Repeat exactly, and only, the lines from the one containing "cell 99.23 °" through the end of the records.
Start of Extracted entries
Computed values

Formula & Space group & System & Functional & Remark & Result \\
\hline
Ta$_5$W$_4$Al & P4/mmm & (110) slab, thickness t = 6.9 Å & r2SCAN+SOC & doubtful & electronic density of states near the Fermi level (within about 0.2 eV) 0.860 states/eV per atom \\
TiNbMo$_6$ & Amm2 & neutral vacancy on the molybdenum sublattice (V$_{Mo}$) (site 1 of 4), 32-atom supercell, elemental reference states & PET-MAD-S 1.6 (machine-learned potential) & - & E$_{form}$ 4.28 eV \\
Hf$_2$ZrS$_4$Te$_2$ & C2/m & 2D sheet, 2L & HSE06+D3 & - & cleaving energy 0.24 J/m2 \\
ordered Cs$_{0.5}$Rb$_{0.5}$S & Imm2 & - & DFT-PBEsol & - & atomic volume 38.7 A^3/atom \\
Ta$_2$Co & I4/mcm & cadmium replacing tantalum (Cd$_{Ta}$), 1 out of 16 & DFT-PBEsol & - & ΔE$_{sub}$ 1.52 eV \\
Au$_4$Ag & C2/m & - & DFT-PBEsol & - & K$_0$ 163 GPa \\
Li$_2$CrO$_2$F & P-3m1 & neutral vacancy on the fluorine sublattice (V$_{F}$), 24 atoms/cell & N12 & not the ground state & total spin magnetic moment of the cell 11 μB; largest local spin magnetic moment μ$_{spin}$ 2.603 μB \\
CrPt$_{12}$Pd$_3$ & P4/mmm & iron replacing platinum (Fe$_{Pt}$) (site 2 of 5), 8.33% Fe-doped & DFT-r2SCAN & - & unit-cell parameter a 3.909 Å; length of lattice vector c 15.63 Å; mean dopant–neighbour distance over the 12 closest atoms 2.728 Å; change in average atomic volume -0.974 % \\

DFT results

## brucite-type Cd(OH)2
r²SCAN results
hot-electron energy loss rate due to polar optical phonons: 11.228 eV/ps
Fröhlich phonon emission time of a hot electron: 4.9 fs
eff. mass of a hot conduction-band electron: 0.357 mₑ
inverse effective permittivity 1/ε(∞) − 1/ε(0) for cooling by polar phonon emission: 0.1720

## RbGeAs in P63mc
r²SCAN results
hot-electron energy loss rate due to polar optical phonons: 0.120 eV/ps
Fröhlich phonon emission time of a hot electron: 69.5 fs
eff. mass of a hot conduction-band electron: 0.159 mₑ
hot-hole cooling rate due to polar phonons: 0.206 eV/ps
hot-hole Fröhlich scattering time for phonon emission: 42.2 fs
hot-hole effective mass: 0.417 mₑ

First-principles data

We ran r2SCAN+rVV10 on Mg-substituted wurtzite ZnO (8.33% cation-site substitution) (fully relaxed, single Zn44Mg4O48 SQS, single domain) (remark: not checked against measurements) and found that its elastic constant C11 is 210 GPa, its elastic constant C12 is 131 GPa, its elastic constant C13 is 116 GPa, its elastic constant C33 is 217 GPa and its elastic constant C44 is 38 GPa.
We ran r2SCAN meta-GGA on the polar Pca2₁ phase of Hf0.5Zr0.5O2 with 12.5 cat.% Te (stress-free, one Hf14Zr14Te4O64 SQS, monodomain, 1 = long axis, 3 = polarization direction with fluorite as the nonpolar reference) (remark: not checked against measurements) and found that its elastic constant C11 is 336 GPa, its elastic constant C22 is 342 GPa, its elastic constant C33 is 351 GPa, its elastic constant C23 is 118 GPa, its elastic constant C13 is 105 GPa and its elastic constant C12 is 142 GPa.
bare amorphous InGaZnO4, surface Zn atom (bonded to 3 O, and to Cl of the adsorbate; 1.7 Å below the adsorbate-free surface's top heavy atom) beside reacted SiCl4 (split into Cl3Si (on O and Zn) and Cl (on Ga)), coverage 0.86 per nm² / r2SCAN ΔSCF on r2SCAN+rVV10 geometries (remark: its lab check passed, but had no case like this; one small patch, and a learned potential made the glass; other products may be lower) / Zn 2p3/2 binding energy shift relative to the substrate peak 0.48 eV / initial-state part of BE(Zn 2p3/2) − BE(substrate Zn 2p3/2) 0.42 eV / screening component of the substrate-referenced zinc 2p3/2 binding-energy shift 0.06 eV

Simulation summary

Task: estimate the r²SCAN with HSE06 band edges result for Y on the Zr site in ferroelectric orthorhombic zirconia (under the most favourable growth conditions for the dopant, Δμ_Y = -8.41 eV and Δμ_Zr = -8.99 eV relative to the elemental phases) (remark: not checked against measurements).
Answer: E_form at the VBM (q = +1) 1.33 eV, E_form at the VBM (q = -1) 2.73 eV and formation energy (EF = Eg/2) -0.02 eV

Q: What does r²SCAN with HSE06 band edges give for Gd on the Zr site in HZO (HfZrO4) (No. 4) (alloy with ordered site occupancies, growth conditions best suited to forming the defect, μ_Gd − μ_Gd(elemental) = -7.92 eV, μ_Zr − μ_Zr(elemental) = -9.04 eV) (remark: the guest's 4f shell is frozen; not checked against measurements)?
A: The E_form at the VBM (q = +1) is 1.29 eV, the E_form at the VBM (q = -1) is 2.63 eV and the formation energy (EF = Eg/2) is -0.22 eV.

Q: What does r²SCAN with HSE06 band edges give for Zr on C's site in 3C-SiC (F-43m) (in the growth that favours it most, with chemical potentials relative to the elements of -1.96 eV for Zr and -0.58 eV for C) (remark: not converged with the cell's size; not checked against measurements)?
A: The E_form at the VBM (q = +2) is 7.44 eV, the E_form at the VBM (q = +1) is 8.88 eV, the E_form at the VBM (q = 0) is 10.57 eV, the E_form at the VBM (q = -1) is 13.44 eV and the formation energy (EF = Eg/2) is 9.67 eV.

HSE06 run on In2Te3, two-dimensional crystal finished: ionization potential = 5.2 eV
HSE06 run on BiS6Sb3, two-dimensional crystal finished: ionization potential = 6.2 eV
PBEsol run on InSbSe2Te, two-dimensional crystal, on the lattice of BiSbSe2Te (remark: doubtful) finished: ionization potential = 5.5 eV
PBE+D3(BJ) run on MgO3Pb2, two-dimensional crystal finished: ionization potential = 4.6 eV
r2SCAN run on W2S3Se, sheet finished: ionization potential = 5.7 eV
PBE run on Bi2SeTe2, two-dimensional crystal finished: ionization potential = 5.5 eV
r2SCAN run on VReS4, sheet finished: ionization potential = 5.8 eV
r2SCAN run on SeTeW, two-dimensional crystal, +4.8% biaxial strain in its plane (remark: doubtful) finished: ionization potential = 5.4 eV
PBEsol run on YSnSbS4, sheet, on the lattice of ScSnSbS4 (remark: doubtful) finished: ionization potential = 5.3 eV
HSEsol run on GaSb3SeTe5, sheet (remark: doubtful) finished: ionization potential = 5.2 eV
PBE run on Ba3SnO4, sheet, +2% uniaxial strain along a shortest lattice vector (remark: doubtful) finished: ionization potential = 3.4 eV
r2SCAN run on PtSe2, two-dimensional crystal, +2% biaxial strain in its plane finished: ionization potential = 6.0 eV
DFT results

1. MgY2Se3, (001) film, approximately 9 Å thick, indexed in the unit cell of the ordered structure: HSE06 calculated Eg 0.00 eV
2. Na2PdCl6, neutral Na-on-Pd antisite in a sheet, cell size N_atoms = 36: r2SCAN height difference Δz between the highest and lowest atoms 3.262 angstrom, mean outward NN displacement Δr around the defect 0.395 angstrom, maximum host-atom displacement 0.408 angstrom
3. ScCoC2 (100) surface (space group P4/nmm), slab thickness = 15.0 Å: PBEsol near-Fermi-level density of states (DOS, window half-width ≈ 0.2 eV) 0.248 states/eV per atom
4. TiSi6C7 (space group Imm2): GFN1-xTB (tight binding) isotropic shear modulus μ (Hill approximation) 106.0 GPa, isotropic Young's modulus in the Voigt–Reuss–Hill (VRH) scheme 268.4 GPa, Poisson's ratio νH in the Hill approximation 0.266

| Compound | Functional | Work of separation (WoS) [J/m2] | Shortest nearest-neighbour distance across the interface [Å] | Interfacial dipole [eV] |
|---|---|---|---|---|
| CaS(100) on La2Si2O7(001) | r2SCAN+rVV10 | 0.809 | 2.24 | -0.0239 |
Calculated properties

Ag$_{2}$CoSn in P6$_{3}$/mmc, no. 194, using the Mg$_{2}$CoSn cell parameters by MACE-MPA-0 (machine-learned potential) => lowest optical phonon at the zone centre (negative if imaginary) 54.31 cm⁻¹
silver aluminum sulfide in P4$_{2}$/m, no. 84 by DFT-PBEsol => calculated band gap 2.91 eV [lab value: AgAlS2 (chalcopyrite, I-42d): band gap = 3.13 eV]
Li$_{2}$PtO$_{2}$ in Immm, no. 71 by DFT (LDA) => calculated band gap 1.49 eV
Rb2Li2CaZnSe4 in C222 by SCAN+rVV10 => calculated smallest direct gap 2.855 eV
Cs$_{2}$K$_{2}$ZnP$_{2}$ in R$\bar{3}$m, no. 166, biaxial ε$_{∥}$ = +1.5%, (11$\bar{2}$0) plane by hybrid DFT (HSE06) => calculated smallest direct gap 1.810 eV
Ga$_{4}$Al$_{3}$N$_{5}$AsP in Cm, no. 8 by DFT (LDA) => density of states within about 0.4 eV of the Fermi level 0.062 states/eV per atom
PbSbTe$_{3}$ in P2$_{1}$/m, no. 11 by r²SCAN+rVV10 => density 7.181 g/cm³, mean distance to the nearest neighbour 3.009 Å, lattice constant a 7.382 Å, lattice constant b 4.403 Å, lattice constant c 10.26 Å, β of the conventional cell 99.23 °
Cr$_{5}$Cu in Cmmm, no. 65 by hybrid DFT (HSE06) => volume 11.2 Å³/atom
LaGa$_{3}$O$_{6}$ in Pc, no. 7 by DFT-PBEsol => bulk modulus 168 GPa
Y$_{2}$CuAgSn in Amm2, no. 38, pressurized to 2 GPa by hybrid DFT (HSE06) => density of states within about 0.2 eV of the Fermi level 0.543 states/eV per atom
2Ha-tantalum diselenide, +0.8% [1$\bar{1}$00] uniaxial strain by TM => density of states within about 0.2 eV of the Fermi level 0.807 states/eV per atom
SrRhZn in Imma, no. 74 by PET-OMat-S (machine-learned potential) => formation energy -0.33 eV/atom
End of Extracted entries
**Answer section**:
PbSbTe$_{3}$ in P2$_{1}$/m, no. 11 by r²SCAN+rVV10 => density 7.181 g/cm³, mean distance to the nearest neighbour 3.009 Å, lattice constant a 7.382 Å, lattice constant b 4.403 Å, lattice constant c 10.26 Å, β of the conventional cell 99.23 °
Cr$_{5}$Cu in Cmmm, no. 65 by hybrid DFT (HSE06) => volume 11.2 Å³/atom
LaGa$_{3}$O$_{6}$ in Pc, no. 7 by DFT-PBEsol => bulk modulus 168 GPa
Y$_{2}$CuAgSn in Amm2, no. 38, pressurized to 2 GPa by hybrid DFT (HSE06) => density of states within about 0.2 eV of the Fermi level 0.543 states/eV per atom
2Ha-tantalum diselenide, +0.8% [1$\bar{1}$00] uniaxial strain by TM => density of states within about 0.2 eV of the Fermi level 0.807 states/eV per atom
SrRhZn in Imma, no. 74 by PET-OMat-S (machine-learned potential) => formation energy -0.33 eV/atom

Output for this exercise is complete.